● TASK PROMPT
Below are lines of data, and only some are wanted. Please repeat exactly those from the line that has "melt-quenched amorphous ZrO₂-TiO₂-P₂O₅-HfO₂" through the line that has "Ca(111) on PdCoO2(01−11)".

● TASK INPUT
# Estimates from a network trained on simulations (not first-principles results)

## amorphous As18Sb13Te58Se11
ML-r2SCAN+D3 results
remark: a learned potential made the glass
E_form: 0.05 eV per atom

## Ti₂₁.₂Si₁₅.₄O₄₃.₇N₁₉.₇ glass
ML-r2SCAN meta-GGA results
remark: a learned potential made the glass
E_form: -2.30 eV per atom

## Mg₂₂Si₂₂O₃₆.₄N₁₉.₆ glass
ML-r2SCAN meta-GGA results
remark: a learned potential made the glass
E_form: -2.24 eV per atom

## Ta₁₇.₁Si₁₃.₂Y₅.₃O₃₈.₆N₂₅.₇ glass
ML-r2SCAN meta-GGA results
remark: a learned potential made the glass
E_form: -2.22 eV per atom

---

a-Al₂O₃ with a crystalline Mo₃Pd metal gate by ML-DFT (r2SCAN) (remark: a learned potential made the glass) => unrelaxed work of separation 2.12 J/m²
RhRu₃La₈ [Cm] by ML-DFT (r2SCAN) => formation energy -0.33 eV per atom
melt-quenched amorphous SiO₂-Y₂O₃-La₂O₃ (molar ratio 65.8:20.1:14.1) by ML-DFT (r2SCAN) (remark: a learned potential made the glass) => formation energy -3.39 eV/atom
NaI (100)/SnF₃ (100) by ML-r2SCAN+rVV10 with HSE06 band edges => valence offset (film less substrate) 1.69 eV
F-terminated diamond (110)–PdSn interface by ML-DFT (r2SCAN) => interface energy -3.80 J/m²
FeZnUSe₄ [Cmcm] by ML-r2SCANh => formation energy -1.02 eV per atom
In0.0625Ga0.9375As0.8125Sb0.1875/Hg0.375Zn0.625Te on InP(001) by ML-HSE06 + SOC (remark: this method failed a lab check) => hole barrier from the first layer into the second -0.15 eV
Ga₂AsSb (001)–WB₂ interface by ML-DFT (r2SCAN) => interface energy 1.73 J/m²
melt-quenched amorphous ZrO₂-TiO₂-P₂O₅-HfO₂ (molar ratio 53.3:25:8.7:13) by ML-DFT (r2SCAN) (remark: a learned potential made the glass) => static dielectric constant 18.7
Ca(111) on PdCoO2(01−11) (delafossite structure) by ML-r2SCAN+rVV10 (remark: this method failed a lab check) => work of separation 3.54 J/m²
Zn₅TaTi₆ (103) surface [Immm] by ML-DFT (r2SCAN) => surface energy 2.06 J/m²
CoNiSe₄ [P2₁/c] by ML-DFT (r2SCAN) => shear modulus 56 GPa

...

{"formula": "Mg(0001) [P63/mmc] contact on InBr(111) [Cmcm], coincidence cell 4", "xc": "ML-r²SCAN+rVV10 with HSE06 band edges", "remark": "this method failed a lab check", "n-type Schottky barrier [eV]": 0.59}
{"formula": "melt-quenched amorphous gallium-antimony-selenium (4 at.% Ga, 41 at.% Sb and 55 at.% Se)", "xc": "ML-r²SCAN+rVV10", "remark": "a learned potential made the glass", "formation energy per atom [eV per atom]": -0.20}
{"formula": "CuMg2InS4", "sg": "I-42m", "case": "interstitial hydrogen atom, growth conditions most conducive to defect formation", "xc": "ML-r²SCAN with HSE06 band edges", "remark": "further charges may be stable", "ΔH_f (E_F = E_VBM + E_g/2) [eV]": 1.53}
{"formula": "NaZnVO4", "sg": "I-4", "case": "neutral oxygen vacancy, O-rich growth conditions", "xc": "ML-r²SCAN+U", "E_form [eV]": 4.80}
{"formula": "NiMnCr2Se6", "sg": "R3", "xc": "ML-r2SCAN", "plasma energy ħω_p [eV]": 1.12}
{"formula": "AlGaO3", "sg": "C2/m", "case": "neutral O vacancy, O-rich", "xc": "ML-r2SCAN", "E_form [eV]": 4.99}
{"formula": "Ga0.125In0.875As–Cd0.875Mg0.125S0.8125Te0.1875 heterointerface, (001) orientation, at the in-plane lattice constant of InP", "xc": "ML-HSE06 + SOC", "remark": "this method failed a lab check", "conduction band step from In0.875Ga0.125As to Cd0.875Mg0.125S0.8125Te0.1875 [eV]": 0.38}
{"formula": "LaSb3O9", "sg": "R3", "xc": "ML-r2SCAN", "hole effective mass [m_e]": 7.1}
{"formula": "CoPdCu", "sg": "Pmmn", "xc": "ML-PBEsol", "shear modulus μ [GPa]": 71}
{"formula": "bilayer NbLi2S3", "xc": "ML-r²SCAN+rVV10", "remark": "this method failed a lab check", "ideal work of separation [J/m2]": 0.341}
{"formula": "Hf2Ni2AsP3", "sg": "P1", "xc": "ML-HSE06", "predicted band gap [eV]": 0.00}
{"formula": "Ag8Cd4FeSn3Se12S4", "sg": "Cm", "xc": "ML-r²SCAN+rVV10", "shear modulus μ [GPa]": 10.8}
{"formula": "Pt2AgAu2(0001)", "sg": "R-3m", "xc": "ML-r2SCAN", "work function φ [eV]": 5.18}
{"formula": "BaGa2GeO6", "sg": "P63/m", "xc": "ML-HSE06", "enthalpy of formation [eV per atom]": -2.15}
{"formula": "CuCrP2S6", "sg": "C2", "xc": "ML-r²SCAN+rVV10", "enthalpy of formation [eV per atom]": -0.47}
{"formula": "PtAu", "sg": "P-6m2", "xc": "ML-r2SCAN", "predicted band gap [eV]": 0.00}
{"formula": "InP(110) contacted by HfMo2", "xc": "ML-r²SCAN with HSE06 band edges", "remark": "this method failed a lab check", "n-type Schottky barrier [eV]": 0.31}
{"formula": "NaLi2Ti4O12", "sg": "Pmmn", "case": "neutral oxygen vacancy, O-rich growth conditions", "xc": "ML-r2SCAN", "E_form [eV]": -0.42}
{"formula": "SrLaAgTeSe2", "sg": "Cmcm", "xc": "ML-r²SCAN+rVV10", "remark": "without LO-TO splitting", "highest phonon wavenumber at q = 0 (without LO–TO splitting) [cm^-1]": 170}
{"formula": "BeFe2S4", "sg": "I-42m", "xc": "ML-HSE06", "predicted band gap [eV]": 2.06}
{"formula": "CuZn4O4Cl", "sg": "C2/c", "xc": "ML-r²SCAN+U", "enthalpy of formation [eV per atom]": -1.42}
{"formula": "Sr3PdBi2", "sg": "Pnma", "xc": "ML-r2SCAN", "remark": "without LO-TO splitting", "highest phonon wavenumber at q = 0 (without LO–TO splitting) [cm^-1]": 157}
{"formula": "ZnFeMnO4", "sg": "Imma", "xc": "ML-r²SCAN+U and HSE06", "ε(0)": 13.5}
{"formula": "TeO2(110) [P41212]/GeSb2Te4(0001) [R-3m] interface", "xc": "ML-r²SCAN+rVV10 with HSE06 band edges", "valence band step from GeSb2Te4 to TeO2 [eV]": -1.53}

● OUTPUT OF THE TASK
melt-quenched amorphous ZrO₂-TiO₂-P₂O₅-HfO₂ (molar ratio 53.3:25:8.7:13) by ML-DFT (r2SCAN) (remark: a learned potential made the glass) => static dielectric constant 18.7
Ca(111) on PdCoO2(01−11) (delafossite structure) by ML-r2SCAN+rVV10 (remark: this method failed a lab check) => work of separation 3.54 J/m²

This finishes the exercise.